**Work instructions:**
Report every line from the following entries that contains the string "monoclinic".

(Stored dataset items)
=======
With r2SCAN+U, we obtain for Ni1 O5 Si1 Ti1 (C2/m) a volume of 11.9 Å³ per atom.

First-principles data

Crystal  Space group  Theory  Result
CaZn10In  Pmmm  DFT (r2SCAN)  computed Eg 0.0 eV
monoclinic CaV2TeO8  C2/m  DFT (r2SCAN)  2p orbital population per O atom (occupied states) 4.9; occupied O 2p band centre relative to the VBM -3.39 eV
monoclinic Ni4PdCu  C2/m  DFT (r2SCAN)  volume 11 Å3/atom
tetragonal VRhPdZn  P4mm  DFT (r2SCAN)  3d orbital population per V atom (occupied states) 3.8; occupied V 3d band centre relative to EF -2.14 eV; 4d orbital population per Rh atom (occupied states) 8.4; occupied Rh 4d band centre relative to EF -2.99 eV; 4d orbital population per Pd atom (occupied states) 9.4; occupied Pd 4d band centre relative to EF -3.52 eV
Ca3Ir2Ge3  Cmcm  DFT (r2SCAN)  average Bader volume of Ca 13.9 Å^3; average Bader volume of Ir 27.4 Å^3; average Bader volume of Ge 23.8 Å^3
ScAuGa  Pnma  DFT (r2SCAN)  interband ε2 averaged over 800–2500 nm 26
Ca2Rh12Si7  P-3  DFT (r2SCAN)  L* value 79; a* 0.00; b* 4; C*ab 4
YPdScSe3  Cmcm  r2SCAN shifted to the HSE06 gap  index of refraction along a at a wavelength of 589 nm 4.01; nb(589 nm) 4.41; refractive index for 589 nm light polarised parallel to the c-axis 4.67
=======
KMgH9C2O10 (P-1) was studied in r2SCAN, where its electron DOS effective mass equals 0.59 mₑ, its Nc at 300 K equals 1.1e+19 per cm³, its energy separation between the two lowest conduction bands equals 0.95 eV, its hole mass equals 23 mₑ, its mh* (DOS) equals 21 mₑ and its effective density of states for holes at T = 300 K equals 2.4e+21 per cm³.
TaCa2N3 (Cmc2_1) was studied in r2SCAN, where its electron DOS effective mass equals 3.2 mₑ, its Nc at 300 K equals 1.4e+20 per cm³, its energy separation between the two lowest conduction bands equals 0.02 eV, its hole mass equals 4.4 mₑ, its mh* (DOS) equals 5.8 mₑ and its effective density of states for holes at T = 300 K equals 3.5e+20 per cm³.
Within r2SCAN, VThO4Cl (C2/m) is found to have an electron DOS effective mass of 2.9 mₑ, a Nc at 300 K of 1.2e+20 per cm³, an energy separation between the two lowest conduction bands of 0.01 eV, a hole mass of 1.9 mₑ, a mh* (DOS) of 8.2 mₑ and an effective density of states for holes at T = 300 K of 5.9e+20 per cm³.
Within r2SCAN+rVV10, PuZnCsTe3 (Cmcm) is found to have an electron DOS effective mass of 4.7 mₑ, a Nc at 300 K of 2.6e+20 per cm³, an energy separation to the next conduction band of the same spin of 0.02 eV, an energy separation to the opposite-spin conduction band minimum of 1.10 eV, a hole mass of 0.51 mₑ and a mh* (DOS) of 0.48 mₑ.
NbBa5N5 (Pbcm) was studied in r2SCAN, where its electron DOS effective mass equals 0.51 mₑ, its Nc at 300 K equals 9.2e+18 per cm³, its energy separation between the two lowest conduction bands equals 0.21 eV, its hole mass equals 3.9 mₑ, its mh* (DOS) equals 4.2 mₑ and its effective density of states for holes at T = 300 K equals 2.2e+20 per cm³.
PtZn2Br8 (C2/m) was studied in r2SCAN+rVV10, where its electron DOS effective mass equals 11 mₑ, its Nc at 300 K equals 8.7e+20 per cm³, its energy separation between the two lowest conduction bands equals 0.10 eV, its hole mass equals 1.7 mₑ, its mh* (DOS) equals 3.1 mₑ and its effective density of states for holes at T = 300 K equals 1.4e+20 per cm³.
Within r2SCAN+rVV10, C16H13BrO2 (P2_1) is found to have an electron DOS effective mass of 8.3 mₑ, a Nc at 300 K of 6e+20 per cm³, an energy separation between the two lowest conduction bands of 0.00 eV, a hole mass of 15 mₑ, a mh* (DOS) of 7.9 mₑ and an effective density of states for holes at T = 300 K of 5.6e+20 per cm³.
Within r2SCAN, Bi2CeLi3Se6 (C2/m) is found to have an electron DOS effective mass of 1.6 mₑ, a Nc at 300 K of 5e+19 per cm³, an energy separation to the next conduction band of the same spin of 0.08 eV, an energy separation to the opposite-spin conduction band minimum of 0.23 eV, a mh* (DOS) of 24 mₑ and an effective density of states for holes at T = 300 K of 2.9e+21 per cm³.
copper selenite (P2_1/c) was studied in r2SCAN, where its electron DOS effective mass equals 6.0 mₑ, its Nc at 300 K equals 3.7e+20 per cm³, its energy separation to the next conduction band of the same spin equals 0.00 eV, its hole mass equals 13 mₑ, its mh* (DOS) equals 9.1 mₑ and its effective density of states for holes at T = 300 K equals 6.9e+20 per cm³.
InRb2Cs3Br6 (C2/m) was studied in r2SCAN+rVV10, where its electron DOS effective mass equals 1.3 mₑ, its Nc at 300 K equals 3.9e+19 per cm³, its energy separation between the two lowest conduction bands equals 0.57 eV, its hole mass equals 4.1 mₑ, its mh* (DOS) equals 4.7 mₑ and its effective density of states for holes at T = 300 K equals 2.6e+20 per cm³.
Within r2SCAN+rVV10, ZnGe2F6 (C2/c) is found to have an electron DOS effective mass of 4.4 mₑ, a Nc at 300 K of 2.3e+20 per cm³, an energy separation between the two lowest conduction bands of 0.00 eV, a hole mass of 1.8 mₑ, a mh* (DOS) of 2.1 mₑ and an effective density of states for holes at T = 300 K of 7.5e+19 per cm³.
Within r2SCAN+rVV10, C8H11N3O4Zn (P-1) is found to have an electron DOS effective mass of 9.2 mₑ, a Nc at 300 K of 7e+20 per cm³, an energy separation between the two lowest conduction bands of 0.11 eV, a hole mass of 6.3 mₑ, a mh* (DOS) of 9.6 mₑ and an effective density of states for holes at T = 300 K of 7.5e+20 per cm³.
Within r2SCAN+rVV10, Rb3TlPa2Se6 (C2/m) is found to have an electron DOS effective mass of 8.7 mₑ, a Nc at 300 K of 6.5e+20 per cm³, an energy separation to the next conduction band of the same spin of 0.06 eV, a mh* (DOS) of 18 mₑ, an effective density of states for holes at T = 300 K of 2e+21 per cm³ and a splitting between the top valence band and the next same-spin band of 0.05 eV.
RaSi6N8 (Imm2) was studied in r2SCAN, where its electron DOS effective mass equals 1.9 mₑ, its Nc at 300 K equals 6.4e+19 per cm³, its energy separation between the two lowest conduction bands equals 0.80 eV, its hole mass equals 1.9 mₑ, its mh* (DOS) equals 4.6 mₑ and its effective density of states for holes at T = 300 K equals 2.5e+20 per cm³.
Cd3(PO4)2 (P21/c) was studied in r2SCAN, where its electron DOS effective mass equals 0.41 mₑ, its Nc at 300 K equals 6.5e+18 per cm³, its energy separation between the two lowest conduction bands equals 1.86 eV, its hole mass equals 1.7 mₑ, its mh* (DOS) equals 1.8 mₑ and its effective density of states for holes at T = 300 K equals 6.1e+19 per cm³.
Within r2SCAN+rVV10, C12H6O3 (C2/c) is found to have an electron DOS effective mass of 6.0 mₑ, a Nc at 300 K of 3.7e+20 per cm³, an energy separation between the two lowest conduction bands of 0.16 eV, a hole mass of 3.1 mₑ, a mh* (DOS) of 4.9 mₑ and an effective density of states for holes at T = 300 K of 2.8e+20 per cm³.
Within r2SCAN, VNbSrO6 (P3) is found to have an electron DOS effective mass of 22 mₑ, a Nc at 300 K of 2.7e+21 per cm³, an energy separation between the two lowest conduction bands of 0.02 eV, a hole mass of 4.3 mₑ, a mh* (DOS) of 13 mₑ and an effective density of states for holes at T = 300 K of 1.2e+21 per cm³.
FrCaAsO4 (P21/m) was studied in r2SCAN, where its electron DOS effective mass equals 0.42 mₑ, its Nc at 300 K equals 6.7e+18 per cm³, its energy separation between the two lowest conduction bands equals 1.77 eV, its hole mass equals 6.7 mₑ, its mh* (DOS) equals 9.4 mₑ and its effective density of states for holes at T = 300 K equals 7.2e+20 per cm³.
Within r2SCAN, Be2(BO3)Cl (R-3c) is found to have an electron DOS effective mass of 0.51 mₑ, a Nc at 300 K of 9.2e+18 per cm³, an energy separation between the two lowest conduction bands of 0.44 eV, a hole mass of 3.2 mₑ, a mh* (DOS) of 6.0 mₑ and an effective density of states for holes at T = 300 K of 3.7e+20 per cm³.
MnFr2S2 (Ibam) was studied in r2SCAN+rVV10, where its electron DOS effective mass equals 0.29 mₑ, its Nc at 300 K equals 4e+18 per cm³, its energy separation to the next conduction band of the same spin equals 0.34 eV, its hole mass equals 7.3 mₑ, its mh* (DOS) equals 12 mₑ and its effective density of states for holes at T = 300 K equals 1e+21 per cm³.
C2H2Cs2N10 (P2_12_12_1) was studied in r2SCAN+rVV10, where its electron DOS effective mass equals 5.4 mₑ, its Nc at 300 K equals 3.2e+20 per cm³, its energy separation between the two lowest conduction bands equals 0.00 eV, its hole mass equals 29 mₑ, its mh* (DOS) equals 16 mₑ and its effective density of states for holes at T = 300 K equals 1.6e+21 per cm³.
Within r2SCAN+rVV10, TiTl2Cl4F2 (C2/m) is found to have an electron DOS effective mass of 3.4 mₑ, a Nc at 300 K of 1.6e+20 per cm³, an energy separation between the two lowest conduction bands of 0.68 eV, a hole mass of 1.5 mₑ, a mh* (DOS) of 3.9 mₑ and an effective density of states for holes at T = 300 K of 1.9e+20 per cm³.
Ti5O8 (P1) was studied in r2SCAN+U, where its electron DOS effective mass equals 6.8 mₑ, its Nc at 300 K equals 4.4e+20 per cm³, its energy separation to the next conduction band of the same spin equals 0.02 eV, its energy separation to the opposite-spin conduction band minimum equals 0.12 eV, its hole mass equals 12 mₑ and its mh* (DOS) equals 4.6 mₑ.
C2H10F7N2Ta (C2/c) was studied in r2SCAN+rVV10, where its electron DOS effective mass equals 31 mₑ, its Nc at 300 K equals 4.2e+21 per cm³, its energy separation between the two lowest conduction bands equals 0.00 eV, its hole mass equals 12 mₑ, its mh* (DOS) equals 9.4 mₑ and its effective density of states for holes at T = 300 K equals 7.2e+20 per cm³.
=======
**Written answer:**
monoclinic CaV2TeO8  C2/m  DFT (r2SCAN)  2p orbital population per O atom (occupied states) 4.9; occupied O 2p band centre relative to the VBM -3.39 eV
monoclinic Ni4PdCu  C2/m  DFT (r2SCAN)  volume 11 Å3/atom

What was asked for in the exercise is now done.